> _WORK TASK_
The lines from the start of the listing through the line containing "O 10.583 0.156 12.057" should be printed exactly, and no other lines should be printed.

START STUDY MATERIAL

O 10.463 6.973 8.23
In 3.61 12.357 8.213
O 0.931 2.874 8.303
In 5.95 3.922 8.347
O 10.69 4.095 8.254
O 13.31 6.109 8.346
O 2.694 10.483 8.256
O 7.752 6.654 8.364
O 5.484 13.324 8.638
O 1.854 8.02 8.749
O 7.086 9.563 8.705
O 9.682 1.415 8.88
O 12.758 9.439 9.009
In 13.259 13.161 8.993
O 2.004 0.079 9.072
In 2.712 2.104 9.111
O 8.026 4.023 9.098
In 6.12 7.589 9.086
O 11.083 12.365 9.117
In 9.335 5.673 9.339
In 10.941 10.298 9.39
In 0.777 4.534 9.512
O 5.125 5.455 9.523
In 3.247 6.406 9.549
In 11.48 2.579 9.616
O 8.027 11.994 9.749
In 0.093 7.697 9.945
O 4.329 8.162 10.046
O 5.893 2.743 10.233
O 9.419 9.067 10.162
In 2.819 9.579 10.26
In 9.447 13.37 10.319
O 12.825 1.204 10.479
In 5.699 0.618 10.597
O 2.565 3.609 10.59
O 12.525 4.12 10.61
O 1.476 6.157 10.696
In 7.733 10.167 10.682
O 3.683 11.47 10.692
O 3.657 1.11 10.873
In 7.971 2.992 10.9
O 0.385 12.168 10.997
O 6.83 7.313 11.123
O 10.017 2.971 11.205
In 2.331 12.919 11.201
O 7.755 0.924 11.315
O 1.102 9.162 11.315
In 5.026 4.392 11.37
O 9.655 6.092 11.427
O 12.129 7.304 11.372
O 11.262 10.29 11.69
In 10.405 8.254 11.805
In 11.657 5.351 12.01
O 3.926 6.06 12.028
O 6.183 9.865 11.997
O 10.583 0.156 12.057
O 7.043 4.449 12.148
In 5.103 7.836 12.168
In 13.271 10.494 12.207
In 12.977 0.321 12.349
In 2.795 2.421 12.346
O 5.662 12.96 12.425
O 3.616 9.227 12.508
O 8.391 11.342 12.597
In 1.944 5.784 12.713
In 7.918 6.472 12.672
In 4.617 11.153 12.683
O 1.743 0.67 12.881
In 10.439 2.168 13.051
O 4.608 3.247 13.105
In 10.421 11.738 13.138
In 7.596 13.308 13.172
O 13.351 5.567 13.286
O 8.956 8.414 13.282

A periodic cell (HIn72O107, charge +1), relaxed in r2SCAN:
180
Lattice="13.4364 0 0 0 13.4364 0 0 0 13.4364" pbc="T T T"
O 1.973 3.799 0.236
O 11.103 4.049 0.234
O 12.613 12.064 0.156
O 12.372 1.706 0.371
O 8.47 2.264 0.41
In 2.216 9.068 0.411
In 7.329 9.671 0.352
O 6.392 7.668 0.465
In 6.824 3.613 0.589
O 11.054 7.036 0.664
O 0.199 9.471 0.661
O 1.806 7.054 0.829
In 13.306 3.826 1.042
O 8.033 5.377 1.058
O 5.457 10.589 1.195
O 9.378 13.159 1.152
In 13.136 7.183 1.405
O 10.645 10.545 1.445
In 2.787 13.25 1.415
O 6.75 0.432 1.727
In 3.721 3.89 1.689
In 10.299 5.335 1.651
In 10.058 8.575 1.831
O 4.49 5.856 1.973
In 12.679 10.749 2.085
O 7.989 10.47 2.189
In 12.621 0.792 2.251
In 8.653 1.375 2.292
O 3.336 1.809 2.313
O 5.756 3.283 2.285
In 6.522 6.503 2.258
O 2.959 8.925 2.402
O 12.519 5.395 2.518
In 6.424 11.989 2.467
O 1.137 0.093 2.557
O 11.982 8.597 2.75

END STUDY MATERIAL

> _RESULT FOR THIS EXERCISE_
O 10.463 6.973 8.23
In 3.61 12.357 8.213
O 0.931 2.874 8.303
In 5.95 3.922 8.347
O 10.69 4.095 8.254
O 13.31 6.109 8.346
O 2.694 10.483 8.256
O 7.752 6.654 8.364
O 5.484 13.324 8.638
O 1.854 8.02 8.749
O 7.086 9.563 8.705
O 9.682 1.415 8.88
O 12.758 9.439 9.009
In 13.259 13.161 8.993
O 2.004 0.079 9.072
In 2.712 2.104 9.111
O 8.026 4.023 9.098
In 6.12 7.589 9.086
O 11.083 12.365 9.117
In 9.335 5.673 9.339
In 10.941 10.298 9.39
In 0.777 4.534 9.512
O 5.125 5.455 9.523
In 3.247 6.406 9.549
In 11.48 2.579 9.616
O 8.027 11.994 9.749
In 0.093 7.697 9.945
O 4.329 8.162 10.046
O 5.893 2.743 10.233
O 9.419 9.067 10.162
In 2.819 9.579 10.26
In 9.447 13.37 10.319
O 12.825 1.204 10.479
In 5.699 0.618 10.597
O 2.565 3.609 10.59
O 12.525 4.12 10.61
O 1.476 6.157 10.696
In 7.733 10.167 10.682
O 3.683 11.47 10.692
O 3.657 1.11 10.873
In 7.971 2.992 10.9
O 0.385 12.168 10.997
O 6.83 7.313 11.123
O 10.017 2.971 11.205
In 2.331 12.919 11.201
O 7.755 0.924 11.315
O 1.102 9.162 11.315
In 5.026 4.392 11.37
O 9.655 6.092 11.427
O 12.129 7.304 11.372
O 11.262 10.29 11.69
In 10.405 8.254 11.805
In 11.657 5.351 12.01
O 3.926 6.06 12.028
O 6.183 9.865 11.997
O 10.583 0.156 12.057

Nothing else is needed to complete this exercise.